» What you will do
Reply with the data below, repeated exactly in full.

Start of Block

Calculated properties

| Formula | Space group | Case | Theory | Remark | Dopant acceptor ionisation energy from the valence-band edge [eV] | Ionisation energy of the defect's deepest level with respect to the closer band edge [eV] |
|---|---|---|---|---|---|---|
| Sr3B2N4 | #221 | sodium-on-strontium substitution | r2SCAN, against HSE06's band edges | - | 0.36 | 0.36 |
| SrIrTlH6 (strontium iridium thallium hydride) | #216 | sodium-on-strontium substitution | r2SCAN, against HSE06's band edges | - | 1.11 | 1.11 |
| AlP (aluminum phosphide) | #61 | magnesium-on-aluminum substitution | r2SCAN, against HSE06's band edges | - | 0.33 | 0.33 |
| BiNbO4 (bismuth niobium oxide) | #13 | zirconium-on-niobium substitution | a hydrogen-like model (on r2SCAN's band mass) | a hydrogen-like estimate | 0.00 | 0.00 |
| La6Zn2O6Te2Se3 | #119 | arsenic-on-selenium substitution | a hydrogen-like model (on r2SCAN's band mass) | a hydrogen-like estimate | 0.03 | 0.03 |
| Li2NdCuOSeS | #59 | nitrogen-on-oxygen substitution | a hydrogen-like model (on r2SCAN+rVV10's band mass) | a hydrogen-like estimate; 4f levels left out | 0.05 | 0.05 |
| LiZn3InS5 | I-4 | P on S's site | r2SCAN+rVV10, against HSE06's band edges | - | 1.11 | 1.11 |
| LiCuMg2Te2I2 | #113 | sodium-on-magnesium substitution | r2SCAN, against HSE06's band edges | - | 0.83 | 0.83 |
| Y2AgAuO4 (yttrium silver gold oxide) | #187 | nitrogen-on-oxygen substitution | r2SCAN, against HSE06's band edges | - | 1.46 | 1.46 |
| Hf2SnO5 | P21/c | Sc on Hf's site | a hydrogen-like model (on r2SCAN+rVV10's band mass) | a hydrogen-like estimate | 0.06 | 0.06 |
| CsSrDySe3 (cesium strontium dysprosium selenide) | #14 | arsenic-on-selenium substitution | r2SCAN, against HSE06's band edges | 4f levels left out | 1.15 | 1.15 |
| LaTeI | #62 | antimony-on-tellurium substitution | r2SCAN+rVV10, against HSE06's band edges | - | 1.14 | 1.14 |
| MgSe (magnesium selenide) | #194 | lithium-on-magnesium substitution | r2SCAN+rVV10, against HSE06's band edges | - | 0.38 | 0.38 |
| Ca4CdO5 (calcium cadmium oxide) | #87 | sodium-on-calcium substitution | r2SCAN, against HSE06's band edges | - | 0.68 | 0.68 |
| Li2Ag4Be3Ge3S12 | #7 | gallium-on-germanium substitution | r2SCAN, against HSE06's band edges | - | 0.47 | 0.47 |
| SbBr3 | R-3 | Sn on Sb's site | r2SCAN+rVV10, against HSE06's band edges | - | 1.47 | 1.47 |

End of Block

» Task result
Calculated properties

| Formula | Space group | Case | Theory | Remark | Dopant acceptor ionisation energy from the valence-band edge [eV] | Ionisation energy of the defect's deepest level with respect to the closer band edge [eV] |
|---|---|---|---|---|---|---|
| Sr3B2N4 | #221 | sodium-on-strontium substitution | r2SCAN, against HSE06's band edges | - | 0.36 | 0.36 |
| SrIrTlH6 (strontium iridium thallium hydride) | #216 | sodium-on-strontium substitution | r2SCAN, against HSE06's band edges | - | 1.11 | 1.11 |
| AlP (aluminum phosphide) | #61 | magnesium-on-aluminum substitution | r2SCAN, against HSE06's band edges | - | 0.33 | 0.33 |
| BiNbO4 (bismuth niobium oxide) | #13 | zirconium-on-niobium substitution | a hydrogen-like model (on r2SCAN's band mass) | a hydrogen-like estimate | 0.00 | 0.00 |
| La6Zn2O6Te2Se3 | #119 | arsenic-on-selenium substitution | a hydrogen-like model (on r2SCAN's band mass) | a hydrogen-like estimate | 0.03 | 0.03 |
| Li2NdCuOSeS | #59 | nitrogen-on-oxygen substitution | a hydrogen-like model (on r2SCAN+rVV10's band mass) | a hydrogen-like estimate; 4f levels left out | 0.05 | 0.05 |
| LiZn3InS5 | I-4 | P on S's site | r2SCAN+rVV10, against HSE06's band edges | - | 1.11 | 1.11 |
| LiCuMg2Te2I2 | #113 | sodium-on-magnesium substitution | r2SCAN, against HSE06's band edges | - | 0.83 | 0.83 |
| Y2AgAuO4 (yttrium silver gold oxide) | #187 | nitrogen-on-oxygen substitution | r2SCAN, against HSE06's band edges | - | 1.46 | 1.46 |
| Hf2SnO5 | P21/c | Sc on Hf's site | a hydrogen-like model (on r2SCAN+rVV10's band mass) | a hydrogen-like estimate | 0.06 | 0.06 |
| CsSrDySe3 (cesium strontium dysprosium selenide) | #14 | arsenic-on-selenium substitution | r2SCAN, against HSE06's band edges | 4f levels left out | 1.15 | 1.15 |
| LaTeI | #62 | antimony-on-tellurium substitution | r2SCAN+rVV10, against HSE06's band edges | - | 1.14 | 1.14 |
| MgSe (magnesium selenide) | #194 | lithium-on-magnesium substitution | r2SCAN+rVV10, against HSE06's band edges | - | 0.38 | 0.38 |
| Ca4CdO5 (calcium cadmium oxide) | #87 | sodium-on-calcium substitution | r2SCAN, against HSE06's band edges | - | 0.68 | 0.68 |
| Li2Ag4Be3Ge3S12 | #7 | gallium-on-germanium substitution | r2SCAN, against HSE06's band edges | - | 0.47 | 0.47 |
| SbBr3 | R-3 | Sn on Sb's site | r2SCAN+rVV10, against HSE06's band edges | - | 1.47 | 1.47 |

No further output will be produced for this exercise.